Each line from the one containing "AgGa7Si8O28 & P1" onward, through the end of the entries, is to be transcribed exactly; nothing else is to be included.

++++ Material for the task

Compound & Symmetry & System & Functional & Remark & Surface formation energy [J/m^2] & experiment \\
\hline
Fe$_{2}$Ir & Cmcm & (131) slab & r2SCAN & - & 2.48 & - \\
Zr$_{3}$NiAs$_{2}$ & Pnma & (001) slab, no spin & r2SCAN & - & 1.71 & - \\
Cu4AgZn5 & P4/mmm & (105) surface & r2SCAN & - & 1.27 & - \\
AgGa7Si8O28 & P1 & (010) surface & r2SCAN & may be polar & 1.05 & - \\
Sc$_{4}$TlAl & P$\bar{6}$m2 & (10$\bar{1}$2) slab & PBEsol & - & 1.40 & - \\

++++++++

Solved exercise:
AgGa7Si8O28 & P1 & (010) surface & r2SCAN & may be polar & 1.05 & - \\
Sc$_{4}$TlAl & P$\bar{6}$m2 & (10$\bar{1}$2) slab & PBEsol & - & 1.40 & - \\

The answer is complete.